Aim of the task
Your job with the data below: print everything from the line that holds "Task: estimate the harmonic" down to the line that holds "Answer: lg(k_fwd/s⁻¹) at", ends included, exactly, and nothing else.

◇ ◇ ◇ ◇

Calculated properties

Q: What does HSE06-D3(BJ)//r2SCAN+rVV10 give for the reaction BH2* + H* → BH* + H2(g) (elimination from an adsorbed fragment; the group's H leaves with the other site's H) at neighbouring atoms of two dimers in one row (Ge-BH2 and Ge-H) on otherwise H-passivated Si(001)-2×1 surface (2.36 nm² cell) (remark: not checked against measurements; a lower path may exist; other bonds change too; the surface rearranged as it relaxed)?
A: The activation energy is 3.00 eV.

Q: What does r2SCAN on r2SCAN+rVV10 geometries give for a C atom (bonded to 2 H and 2 C) of gaseous (3-dimethylaminopropyl)dimethylindium (InMe2(dmp)) (isolated molecule)?
A: The net Bader charge of the carbon atom in the ground state is 0.09 e and the atoms-in-molecules (AIM) charge on C with the core vacancy present and its charge counted is -1.07 e.

Task: estimate the RPBE//rev-vdW-DF2 result for CH2 on the Si/Ti-terminated C54 TiSi2(131) surface (a < b < c setting) (remark: the same calculation in rev-vdW-DF2 missed its lab check).
Answer: reaction energy of formation from gaseous CH4 and gaseous H2 0.86 eV

Task: estimate the rev-vdW-DF2 result for the loss of one Cl atom from adsorbed IrCl(CO)2 to the Ir(111) surface, leaving Ir(CO)2* and Cl* (remark: this method puts whole depositions too far uphill).
Answer: ΔE_rxn (species adsorbed separately) 0.13 eV

Q: What does r2SCAN+rVV10 give for one Ni atom on free-standing monolayer 1H-MoS2 with one S vacancy in the top face, under 6% biaxial tensile strain (where it lands from above) (remark: this method missed its lab check)?
A: The height above the mid-plane of the sheet is 1.50 angstrom.

Task: estimate the rev-vdW-DF2 on r2SCAN+rVV10 geometries result for Cr adatom on free-standing 1L 1H-MoSe2 with a V_Mo + 3V_Se defect complex of adjacent sites, cut from the upper face (remark: the same calculation in r2SCAN+rVV10 missed its lab check).
Answer: adsorption energy at the most stable site, relative to the isolated atom (positive = bound) 4.45 eV, transition-state energy relative to the isolated atom, for passage through the sheet -3.40 eV, energy of the lowest-energy site referenced to the adatom on the pristine sheet -3.31 eV and transition-state energy of through-layer migration, adatom on the pristine layer as reference -2.25 eV

Task: estimate the PBEsol ΔSCF on r2SCAN+rVV10 geometries result for a C atom (bonded to 3 H and C) of intact adsorbed EtSH on amorphous HfO2 bearing 6.7 OH groups per square nanometer (coverage 0.84 per nm²) (remark: its lab check passed, but had no case like this; one small patch, and a learned potential made the glass).
Answer: C 1s XPS binding energy referred to the vacuum level of the surface before adsorption and calibrated to a single measured peak 289.66 eV

Q: What does transition-state theory on r2SCAN+rVV10 give for the reaction [C4H10O3P]* + Ru(chd)(CO)3 → [C4H10O3P]Ru(chd)(CO)2* + CO (Ru(chd)(CO)3 = tricarbonyl(1,3-cyclohexadiene)ruthenium) at a full inhibitor layer of butylphosphonic acid (bound by BuPO3H2 + OH* → PC4H10O3* + H2O; 0.7 per nm²) on methylated a-SiO2 representing SiOCH, with surface densities of 2.8 nm⁻² for Si-CH3 and 1.4 nm⁻² for OH (1.45 nm² cell, gas at 10 Pa) (remark: not checked against measurements; an unconfirmed saddle; one patch of a glass that a learned potential made; the slab may have a lower form; with estimated vibrations)?
A: The Arrhenius activation energy of the reaction from the adsorbed state at 250 °C is 2.54 eV, the log₁₀ of the Arrhenius prefactor for the surface reaction starting from the adsorbed state, in s⁻¹, at 250 °C is 11.5, the log10(k/s⁻¹) from the adsorbed state at 250 °C is -12.9, the log10(k_rev/s⁻¹) at 250 °C is 2.3 and the log10 of the reaction probability at 250 °C is -25.5.

Task: estimate the r2SCAN result for the 11 O atoms (those within 4 Å of the defect) at an O vacancy (charge 0; the missing O was bonded to 1 In and 3 Zn; nearest metals In at 1.9 Å, Zn at 2.0 Å, Zn at 2.5 Å, Zn at 2.6 Å and Zn at 3.3 Å) in amorphous In-Zn-O with In:Zn = 1:2 (remark: not checked against measurements; a learned potential made the glass; the structure isn't a minimum in HSE06; includes a lasting rearrangement of the glass).
Answer: site-averaged initial-state O 1s CLBE shift relative to the same sites without the defect 0.06 eV

Task: estimate the PBE0-D3(BJ)//ωB97X-D3(BJ) result for the gas-phase reaction MoCl5 + cyclo[OSiH2OSiH2OSiH2] → Mo(OSiH2OSiH2OSiH2Cl)Cl4 (second reactant: a molecular model of a siloxane ring of three Si; surface modeled: silica) (remark: not checked against measurements).
Answer: activation enthalpy at 298 K relative to the separated reactants on the doublet surface 43.2 kJ mol⁻¹

Task: estimate the PW6B95-D3(BJ)//ωB97X-D3(BJ) result for the gas-phase reaction Si(OCH3)3(CH2CH2CH3) + SiH3NHSiH3 → Si(OCH3)2(N(SiH3)2)(CH2CH2CH3) + CH3OH (second reactant: a molecular model of an imide bridge; surface modeled: silicon nitride) (remark: not checked against measurements).
Answer: enthalpy of reaction at 298 K 20.2 kJ mol⁻¹

Task: estimate the B3LYP-D4/C-PCM with no outer waters result for [Fe(OH)2(H2O)3] in water (distorted trigonal bipyramidal, quintet).
Answer: largest harmonic wavenumber 3838 cm⁻¹

Task: estimate the harmonic transition-state theory on rev-vdW-DF2 result for the elementary step *SiCl → *Cl + *Si on Mo(111) (remark: this method missed its lab check on barriers; no saddle was found on the path).
Answer: lg(k_fwd/s⁻¹) at 200 °C 13.0, lg(k_fwd/s⁻¹) at 300 °C 13.1, lg(k_fwd/s⁻¹) at 400 °C 13.1 and log10 of the site-normalized backward rate constant in s⁻¹ at unit coverages, 300 °C 2.0

Q: What does r2SCAN give for a Zn atom (neighbours O at 1.87 and 1.95 Å; H at 1.96 Å; nearest metal Ga at 2.54 Å; 1.85 Å from the defect) at an O vacancy holding one H (charge 0; as H on metal; the missing O was bonded to 1 Ga and 2 Zn; nearest metals Zn at 1.9 Å, Ga at 1.9 Å, Zn at 2.2 Å, Ga at 2.8 Å and Zn at 2.9 Å) in amorphous InGaZnO4 (remark: a learned potential made the glass; the structure isn't a minimum in HSE06; this form is never the stable one in HSE06)?
A: The integrated s spin density within the atom's PAW sphere is 0.068 electrons, the atomic p spin population (PAW sphere) is 0.069 electrons and the net spin of d character in the atom's projector augmented-wave sphere is 0.012 electrons.

Q: What does r2SCAN give for O at the [-111] Σ13 (431) symmetric tilt grain boundary in fcc Cu (most stable site, one solute atom per 0.98 nm²)?
A: The closest O-Cu separation at the solute atom is 1.97 angstrom, the O solute charge from Bader analysis is -1.10 e and the oxygen solute atomic volume from Voronoi analysis is 10.3 Å^3.

Task: estimate the PBE0-D3(BJ) result for gaseous [BH2(NEtMe)]2.
Answer: magnitude of the dipole moment 0.27 D, ε_HOMO -7.43 eV, calculated energy difference between the LUMO and the HOMO 7.27 eV, zero-point energy (ZPE) 716.5 kJ mol⁻¹, standard-state entropy at 298 K 438 J/(mol K) and harmonic IR peak position of the most intense band 2539 cm⁻¹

◇ ◇ ◇ ◇

Your solution
Task: estimate the harmonic transition-state theory on rev-vdW-DF2 result for the elementary step *SiCl → *Cl + *Si on Mo(111) (remark: this method missed its lab check on barriers; no saddle was found on the path).
Answer: lg(k_fwd/s⁻¹) at 200 °C 13.0, lg(k_fwd/s⁻¹) at 300 °C 13.1, lg(k_fwd/s⁻¹) at 400 °C 13.1 and log10 of the site-normalized backward rate constant in s⁻¹ at unit coverages, 300 °C 2.0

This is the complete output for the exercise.